How to complete this task -> Reproduce the listing that follows so that each line matches the original exactly.

Available records ->
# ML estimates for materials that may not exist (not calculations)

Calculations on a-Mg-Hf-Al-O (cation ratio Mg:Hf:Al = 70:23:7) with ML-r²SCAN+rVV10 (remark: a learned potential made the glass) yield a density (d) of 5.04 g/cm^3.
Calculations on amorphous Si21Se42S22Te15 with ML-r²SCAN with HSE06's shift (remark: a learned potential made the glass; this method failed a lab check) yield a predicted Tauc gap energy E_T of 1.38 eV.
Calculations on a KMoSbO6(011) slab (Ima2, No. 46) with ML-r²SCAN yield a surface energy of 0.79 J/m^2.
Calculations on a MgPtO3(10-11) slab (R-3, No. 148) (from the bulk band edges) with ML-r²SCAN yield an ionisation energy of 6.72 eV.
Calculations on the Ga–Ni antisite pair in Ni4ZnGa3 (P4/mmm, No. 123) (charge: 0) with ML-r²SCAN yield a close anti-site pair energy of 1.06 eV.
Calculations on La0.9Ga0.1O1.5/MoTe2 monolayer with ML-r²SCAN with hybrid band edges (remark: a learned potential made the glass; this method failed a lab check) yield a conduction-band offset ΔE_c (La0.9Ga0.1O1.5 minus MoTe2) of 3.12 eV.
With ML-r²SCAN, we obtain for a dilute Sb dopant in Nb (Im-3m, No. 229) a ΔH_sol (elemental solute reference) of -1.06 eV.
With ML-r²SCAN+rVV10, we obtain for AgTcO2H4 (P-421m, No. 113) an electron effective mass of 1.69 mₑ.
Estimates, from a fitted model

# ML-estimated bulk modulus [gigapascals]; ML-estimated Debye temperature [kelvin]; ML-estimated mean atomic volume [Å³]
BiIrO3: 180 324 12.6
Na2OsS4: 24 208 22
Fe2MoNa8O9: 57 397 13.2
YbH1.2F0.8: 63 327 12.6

Solution ->
# ML estimates for materials that may not exist (not calculations)

Calculations on a-Mg-Hf-Al-O (cation ratio Mg:Hf:Al = 70:23:7) with ML-r²SCAN+rVV10 (remark: a learned potential made the glass) yield a density (d) of 5.04 g/cm^3.
Calculations on amorphous Si21Se42S22Te15 with ML-r²SCAN with HSE06's shift (remark: a learned potential made the glass; this method failed a lab check) yield a predicted Tauc gap energy E_T of 1.38 eV.
Calculations on a KMoSbO6(011) slab (Ima2, No. 46) with ML-r²SCAN yield a surface energy of 0.79 J/m^2.
Calculations on a MgPtO3(10-11) slab (R-3, No. 148) (from the bulk band edges) with ML-r²SCAN yield an ionisation energy of 6.72 eV.
Calculations on the Ga–Ni antisite pair in Ni4ZnGa3 (P4/mmm, No. 123) (charge: 0) with ML-r²SCAN yield a close anti-site pair energy of 1.06 eV.
Calculations on La0.9Ga0.1O1.5/MoTe2 monolayer with ML-r²SCAN with hybrid band edges (remark: a learned potential made the glass; this method failed a lab check) yield a conduction-band offset ΔE_c (La0.9Ga0.1O1.5 minus MoTe2) of 3.12 eV.
With ML-r²SCAN, we obtain for a dilute Sb dopant in Nb (Im-3m, No. 229) a ΔH_sol (elemental solute reference) of -1.06 eV.
With ML-r²SCAN+rVV10, we obtain for AgTcO2H4 (P-421m, No. 113) an electron effective mass of 1.69 mₑ.
Estimates, from a fitted model

# ML-estimated bulk modulus [gigapascals]; ML-estimated Debye temperature [kelvin]; ML-estimated mean atomic volume [Å³]
BiIrO3: 180 324 12.6
Na2OsS4: 24 208 22
Fe2MoNa8O9: 57 397 13.2
YbH1.2F0.8: 63 327 12.6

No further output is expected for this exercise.